> **Required work**: Could you set down exactly the lines of the data below, starting at the one that holds "equals 0.89 eV." and ending at the one that holds "a film of tetragonal", both included, and only those?

**********

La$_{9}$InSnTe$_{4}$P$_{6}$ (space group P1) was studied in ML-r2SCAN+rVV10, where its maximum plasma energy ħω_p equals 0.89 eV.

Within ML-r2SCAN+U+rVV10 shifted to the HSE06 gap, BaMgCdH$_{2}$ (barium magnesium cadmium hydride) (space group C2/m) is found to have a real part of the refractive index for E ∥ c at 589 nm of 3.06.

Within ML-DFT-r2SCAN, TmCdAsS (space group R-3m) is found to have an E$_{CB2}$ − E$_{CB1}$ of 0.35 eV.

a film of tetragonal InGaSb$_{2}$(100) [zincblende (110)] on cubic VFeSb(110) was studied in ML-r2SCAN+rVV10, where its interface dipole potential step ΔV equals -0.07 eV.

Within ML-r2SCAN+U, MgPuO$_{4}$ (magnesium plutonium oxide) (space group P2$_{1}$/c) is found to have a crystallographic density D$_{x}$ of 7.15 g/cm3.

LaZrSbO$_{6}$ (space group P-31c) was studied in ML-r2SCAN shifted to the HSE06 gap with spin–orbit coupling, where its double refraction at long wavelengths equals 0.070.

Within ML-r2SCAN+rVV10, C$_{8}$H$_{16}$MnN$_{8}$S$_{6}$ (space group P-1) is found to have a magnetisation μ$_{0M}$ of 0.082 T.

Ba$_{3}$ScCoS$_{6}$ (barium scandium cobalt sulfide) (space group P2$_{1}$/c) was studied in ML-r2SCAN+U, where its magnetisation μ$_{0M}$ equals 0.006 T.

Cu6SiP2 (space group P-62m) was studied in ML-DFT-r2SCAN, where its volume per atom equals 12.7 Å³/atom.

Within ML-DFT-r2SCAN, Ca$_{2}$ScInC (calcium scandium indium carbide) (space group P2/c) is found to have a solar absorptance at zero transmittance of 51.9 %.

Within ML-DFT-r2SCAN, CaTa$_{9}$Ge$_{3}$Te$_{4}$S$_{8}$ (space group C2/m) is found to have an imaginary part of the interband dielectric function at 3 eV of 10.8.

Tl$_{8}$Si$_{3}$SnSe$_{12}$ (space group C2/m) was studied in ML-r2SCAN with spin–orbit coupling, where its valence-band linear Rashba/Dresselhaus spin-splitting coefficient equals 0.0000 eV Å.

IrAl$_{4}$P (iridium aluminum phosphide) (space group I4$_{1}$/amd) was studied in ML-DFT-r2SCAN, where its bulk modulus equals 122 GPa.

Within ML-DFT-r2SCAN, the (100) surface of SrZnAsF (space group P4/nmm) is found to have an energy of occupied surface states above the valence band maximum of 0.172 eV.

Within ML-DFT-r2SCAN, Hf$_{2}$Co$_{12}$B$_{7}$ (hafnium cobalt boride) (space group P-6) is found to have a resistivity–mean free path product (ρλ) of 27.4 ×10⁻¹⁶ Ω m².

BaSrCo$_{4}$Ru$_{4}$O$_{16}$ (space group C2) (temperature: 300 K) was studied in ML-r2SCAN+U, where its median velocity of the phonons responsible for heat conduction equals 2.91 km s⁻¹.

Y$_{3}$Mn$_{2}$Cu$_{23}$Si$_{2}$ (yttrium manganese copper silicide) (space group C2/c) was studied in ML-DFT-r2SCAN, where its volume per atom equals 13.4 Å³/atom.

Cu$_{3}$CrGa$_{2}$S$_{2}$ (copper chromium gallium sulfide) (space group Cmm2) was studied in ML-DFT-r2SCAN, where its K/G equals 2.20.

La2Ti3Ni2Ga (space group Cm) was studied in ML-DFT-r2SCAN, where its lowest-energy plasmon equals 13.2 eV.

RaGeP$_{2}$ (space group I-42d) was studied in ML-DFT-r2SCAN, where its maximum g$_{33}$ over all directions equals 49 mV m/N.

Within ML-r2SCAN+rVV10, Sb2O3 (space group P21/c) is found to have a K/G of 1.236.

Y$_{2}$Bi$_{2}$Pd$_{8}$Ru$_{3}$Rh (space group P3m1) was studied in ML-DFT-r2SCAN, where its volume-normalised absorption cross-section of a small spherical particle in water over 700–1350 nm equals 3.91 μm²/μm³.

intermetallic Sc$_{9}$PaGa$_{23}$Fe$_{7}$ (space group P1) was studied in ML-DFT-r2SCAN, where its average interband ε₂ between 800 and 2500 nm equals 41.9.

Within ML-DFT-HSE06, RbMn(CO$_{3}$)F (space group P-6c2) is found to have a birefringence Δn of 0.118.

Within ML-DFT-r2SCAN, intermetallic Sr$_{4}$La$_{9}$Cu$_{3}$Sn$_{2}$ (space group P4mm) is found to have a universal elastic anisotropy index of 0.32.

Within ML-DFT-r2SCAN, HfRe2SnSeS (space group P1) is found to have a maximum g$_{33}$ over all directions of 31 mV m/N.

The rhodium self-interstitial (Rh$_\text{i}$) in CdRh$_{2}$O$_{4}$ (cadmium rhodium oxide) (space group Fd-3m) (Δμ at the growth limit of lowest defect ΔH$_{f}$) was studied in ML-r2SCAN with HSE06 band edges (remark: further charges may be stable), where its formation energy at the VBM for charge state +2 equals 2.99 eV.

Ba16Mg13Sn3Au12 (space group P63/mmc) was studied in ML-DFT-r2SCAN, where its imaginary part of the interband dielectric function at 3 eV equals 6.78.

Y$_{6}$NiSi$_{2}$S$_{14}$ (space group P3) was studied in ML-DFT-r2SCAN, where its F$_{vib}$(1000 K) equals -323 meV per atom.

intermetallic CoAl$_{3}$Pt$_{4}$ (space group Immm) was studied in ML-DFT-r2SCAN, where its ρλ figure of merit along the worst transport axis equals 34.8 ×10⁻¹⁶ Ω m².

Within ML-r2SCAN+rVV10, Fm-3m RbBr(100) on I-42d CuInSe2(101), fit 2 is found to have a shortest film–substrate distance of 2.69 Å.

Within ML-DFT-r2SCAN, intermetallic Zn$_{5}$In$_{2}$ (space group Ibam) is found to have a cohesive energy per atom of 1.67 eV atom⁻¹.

**********

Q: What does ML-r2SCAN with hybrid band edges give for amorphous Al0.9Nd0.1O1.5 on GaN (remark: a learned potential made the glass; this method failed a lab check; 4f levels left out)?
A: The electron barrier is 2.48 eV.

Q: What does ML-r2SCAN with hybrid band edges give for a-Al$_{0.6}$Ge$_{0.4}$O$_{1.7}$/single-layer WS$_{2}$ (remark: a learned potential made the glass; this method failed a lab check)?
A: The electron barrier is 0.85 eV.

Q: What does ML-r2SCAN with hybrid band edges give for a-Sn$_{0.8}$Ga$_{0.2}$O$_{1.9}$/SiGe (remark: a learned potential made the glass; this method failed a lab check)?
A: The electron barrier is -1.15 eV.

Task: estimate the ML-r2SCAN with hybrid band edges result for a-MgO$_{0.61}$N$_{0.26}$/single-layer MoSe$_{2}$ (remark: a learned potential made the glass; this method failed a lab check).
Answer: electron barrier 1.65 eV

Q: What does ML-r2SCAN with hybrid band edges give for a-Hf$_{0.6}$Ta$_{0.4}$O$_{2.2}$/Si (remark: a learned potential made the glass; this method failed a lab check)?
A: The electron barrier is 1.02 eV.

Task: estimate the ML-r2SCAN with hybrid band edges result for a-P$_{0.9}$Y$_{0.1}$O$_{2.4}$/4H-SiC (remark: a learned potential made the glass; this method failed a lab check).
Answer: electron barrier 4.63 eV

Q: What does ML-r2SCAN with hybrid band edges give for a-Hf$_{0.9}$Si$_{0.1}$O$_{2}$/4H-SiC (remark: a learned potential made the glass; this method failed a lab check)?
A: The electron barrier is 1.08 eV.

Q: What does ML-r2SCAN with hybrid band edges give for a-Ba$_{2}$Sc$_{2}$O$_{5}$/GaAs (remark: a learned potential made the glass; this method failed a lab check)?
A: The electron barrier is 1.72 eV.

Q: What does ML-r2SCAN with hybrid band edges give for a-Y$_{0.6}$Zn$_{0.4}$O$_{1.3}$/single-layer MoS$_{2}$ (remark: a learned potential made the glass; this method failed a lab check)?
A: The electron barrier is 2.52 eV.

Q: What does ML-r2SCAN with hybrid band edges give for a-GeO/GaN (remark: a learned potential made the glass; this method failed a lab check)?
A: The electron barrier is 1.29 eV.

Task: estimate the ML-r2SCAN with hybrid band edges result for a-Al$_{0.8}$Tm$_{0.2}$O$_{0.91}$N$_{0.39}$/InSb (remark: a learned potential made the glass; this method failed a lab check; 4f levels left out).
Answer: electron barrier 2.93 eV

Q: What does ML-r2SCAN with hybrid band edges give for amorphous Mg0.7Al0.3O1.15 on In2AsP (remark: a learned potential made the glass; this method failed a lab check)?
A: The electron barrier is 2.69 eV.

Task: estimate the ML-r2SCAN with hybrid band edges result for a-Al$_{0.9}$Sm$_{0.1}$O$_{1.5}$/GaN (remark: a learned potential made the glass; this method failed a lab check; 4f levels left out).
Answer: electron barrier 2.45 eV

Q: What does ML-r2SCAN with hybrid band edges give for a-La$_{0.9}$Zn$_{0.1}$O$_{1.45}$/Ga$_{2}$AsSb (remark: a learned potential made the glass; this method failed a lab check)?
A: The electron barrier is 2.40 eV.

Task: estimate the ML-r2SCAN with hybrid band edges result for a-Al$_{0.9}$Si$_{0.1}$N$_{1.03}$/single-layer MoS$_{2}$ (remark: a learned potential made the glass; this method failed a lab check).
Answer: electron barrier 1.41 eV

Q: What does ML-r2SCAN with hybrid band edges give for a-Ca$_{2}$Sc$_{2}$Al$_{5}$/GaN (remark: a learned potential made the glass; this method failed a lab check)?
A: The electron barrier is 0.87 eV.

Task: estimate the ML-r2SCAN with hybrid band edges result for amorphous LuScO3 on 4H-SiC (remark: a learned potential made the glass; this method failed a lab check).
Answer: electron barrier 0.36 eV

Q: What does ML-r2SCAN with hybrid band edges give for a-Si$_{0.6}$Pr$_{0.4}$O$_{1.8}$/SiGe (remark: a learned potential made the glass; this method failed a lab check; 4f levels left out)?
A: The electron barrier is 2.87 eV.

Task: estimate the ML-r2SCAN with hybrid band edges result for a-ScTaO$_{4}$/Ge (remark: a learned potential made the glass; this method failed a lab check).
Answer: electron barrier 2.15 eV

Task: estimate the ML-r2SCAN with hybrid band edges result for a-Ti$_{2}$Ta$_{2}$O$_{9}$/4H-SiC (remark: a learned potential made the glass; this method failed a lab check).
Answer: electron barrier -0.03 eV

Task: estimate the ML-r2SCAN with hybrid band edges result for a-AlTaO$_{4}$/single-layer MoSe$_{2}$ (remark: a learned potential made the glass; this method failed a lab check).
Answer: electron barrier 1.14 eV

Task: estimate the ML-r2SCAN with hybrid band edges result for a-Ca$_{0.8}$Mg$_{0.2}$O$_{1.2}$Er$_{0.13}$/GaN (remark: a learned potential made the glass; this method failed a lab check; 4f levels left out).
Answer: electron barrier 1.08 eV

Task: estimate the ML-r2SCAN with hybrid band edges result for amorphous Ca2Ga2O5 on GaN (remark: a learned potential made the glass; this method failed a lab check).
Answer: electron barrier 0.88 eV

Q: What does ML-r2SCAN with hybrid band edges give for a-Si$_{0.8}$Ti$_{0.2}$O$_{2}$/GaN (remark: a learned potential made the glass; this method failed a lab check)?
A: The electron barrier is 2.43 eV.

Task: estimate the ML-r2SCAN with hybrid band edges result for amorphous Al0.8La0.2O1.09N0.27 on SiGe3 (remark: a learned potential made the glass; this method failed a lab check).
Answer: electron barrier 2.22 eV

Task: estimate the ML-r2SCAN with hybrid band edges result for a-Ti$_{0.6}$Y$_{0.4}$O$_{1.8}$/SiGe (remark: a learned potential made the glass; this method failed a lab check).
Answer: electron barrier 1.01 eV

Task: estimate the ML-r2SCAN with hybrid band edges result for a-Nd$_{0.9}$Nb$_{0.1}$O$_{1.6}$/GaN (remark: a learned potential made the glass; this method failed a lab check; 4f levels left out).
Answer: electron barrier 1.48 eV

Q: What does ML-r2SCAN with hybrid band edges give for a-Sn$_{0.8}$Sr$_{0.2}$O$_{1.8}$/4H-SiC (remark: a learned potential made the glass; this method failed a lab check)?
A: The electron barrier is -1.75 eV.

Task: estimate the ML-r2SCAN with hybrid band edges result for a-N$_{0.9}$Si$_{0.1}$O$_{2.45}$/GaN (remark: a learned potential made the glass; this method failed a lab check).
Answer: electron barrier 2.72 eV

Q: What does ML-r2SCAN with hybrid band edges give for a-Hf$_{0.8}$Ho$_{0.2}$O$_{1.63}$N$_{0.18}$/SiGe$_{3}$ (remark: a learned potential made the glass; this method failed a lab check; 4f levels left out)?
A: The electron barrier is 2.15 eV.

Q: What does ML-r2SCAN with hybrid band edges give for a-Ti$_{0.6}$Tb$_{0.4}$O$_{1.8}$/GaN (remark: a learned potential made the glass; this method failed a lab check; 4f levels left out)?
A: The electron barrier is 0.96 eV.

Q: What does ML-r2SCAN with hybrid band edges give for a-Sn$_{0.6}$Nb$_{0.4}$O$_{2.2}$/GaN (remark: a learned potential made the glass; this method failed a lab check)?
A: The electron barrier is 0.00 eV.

**********

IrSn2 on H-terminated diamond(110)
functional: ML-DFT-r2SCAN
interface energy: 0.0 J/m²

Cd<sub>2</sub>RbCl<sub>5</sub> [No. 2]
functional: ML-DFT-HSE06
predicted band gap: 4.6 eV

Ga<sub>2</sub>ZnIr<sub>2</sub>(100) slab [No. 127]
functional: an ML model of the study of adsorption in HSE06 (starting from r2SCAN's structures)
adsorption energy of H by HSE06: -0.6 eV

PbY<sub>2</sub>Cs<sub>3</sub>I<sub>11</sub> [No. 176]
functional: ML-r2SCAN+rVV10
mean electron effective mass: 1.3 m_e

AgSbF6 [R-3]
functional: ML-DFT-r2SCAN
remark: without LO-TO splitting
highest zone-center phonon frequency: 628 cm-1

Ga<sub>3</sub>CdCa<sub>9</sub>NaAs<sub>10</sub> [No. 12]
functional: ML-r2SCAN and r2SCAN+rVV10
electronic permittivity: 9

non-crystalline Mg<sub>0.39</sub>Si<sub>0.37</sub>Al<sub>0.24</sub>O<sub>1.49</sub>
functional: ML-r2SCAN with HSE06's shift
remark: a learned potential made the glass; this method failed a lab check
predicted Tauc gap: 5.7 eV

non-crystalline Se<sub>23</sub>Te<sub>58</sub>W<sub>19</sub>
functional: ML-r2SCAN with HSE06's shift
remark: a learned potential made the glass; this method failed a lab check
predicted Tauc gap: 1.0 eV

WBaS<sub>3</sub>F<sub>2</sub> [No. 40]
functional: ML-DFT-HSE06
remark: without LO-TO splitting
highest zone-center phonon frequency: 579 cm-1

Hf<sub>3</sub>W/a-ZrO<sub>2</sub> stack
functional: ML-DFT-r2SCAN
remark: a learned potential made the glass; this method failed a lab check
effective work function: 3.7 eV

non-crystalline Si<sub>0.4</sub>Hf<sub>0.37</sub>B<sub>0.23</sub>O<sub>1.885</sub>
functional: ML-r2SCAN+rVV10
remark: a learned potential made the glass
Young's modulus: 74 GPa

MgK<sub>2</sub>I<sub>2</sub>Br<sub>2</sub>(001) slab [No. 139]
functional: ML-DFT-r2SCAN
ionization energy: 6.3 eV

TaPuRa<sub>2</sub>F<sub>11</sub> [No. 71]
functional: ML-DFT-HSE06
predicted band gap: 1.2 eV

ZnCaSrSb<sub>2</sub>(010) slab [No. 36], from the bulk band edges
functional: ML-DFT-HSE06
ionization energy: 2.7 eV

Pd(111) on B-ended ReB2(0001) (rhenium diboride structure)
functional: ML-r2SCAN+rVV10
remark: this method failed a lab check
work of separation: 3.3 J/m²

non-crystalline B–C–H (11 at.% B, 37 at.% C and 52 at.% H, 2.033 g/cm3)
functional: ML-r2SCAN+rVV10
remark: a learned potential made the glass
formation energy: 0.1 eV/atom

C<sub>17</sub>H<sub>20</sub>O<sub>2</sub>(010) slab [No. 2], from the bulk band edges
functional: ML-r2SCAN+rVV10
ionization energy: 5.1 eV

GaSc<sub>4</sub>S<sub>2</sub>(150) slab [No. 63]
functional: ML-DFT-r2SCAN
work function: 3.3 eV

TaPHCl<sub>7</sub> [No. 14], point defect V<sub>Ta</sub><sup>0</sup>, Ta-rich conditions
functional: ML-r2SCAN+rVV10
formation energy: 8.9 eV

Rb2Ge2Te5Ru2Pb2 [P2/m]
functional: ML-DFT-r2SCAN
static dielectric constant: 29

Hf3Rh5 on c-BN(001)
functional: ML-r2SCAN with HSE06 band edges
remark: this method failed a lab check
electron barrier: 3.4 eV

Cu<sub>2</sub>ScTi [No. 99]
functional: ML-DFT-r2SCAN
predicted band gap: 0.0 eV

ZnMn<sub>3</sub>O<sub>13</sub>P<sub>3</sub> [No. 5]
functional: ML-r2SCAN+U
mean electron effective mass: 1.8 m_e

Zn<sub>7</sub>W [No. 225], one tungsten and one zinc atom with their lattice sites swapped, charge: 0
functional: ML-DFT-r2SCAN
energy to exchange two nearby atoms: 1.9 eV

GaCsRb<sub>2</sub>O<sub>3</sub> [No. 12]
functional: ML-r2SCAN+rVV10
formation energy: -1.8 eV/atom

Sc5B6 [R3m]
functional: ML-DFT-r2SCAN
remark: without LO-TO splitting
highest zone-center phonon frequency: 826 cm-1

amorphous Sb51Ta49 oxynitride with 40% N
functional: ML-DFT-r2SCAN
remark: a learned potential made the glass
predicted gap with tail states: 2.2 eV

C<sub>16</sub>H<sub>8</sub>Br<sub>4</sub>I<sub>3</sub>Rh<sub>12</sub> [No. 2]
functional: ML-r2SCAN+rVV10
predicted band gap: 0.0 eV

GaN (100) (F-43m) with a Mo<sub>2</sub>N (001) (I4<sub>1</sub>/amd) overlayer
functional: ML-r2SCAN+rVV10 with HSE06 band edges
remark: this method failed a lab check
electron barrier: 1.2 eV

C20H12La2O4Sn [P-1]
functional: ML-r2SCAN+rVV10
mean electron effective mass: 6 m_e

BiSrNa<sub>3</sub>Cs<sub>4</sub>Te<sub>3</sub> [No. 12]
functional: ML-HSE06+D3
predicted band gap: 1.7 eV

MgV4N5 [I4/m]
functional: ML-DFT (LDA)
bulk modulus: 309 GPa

**********

> **Exercise response**:
La$_{9}$InSnTe$_{4}$P$_{6}$ (space group P1) was studied in ML-r2SCAN+rVV10, where its maximum plasma energy ħω_p equals 0.89 eV.

Within ML-r2SCAN+U+rVV10 shifted to the HSE06 gap, BaMgCdH$_{2}$ (barium magnesium cadmium hydride) (space group C2/m) is found to have a real part of the refractive index for E ∥ c at 589 nm of 3.06.

Within ML-DFT-r2SCAN, TmCdAsS (space group R-3m) is found to have an E$_{CB2}$ − E$_{CB1}$ of 0.35 eV.

a film of tetragonal InGaSb$_{2}$(100) [zincblende (110)] on cubic VFeSb(110) was studied in ML-r2SCAN+rVV10, where its interface dipole potential step ΔV equals -0.07 eV.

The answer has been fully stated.